**Exercise requirements**
Given the entries below, copy each of them out exactly.

Saved data entries
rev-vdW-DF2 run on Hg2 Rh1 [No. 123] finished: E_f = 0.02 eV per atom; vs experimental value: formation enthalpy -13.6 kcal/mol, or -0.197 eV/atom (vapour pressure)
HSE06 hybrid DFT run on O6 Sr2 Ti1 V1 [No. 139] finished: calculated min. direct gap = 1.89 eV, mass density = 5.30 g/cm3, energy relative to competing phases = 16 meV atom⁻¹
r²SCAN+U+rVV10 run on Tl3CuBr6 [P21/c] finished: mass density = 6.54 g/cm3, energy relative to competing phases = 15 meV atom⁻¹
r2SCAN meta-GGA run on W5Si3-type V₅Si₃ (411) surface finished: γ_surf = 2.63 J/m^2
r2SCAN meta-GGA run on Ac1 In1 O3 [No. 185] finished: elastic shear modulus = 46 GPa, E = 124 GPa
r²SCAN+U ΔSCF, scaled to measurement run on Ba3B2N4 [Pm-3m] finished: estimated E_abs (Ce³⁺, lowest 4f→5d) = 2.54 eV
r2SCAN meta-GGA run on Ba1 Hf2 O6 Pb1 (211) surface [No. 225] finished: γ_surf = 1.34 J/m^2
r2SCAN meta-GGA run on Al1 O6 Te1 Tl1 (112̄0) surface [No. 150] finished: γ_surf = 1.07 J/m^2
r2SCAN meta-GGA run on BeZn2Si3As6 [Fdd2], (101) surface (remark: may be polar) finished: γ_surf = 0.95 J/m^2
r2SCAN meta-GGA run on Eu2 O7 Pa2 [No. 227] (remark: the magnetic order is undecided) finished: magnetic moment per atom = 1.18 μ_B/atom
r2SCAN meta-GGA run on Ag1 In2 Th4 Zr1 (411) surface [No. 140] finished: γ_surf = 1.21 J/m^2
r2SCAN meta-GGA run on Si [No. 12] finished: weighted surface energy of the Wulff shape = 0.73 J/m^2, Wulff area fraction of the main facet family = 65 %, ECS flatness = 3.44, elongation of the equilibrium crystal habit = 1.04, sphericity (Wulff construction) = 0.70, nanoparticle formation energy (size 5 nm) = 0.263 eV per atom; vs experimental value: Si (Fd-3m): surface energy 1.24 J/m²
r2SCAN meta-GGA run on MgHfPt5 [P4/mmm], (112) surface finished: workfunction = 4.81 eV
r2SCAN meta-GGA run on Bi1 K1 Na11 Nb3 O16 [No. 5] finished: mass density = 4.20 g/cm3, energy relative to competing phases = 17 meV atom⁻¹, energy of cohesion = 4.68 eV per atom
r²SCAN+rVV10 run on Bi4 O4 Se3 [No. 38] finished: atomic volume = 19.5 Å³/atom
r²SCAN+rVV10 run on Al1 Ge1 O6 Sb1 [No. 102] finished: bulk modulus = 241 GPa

**Reply**
rev-vdW-DF2 run on Hg2 Rh1 [No. 123] finished: E_f = 0.02 eV per atom; vs experimental value: formation enthalpy -13.6 kcal/mol, or -0.197 eV/atom (vapour pressure)
HSE06 hybrid DFT run on O6 Sr2 Ti1 V1 [No. 139] finished: calculated min. direct gap = 1.89 eV, mass density = 5.30 g/cm3, energy relative to competing phases = 16 meV atom⁻¹
r²SCAN+U+rVV10 run on Tl3CuBr6 [P21/c] finished: mass density = 6.54 g/cm3, energy relative to competing phases = 15 meV atom⁻¹
r2SCAN meta-GGA run on W5Si3-type V₅Si₃ (411) surface finished: γ_surf = 2.63 J/m^2
r2SCAN meta-GGA run on Ac1 In1 O3 [No. 185] finished: elastic shear modulus = 46 GPa, E = 124 GPa
r²SCAN+U ΔSCF, scaled to measurement run on Ba3B2N4 [Pm-3m] finished: estimated E_abs (Ce³⁺, lowest 4f→5d) = 2.54 eV
r2SCAN meta-GGA run on Ba1 Hf2 O6 Pb1 (211) surface [No. 225] finished: γ_surf = 1.34 J/m^2
r2SCAN meta-GGA run on Al1 O6 Te1 Tl1 (112̄0) surface [No. 150] finished: γ_surf = 1.07 J/m^2
r2SCAN meta-GGA run on BeZn2Si3As6 [Fdd2], (101) surface (remark: may be polar) finished: γ_surf = 0.95 J/m^2
r2SCAN meta-GGA run on Eu2 O7 Pa2 [No. 227] (remark: the magnetic order is undecided) finished: magnetic moment per atom = 1.18 μ_B/atom
r2SCAN meta-GGA run on Ag1 In2 Th4 Zr1 (411) surface [No. 140] finished: γ_surf = 1.21 J/m^2
r2SCAN meta-GGA run on Si [No. 12] finished: weighted surface energy of the Wulff shape = 0.73 J/m^2, Wulff area fraction of the main facet family = 65 %, ECS flatness = 3.44, elongation of the equilibrium crystal habit = 1.04, sphericity (Wulff construction) = 0.70, nanoparticle formation energy (size 5 nm) = 0.263 eV per atom; vs experimental value: Si (Fd-3m): surface energy 1.24 J/m²
r2SCAN meta-GGA run on MgHfPt5 [P4/mmm], (112) surface finished: workfunction = 4.81 eV
r2SCAN meta-GGA run on Bi1 K1 Na11 Nb3 O16 [No. 5] finished: mass density = 4.20 g/cm3, energy relative to competing phases = 17 meV atom⁻¹, energy of cohesion = 4.68 eV per atom
r²SCAN+rVV10 run on Bi4 O4 Se3 [No. 38] finished: atomic volume = 19.5 Å³/atom
r²SCAN+rVV10 run on Al1 Ge1 O6 Sb1 [No. 102] finished: bulk modulus = 241 GPa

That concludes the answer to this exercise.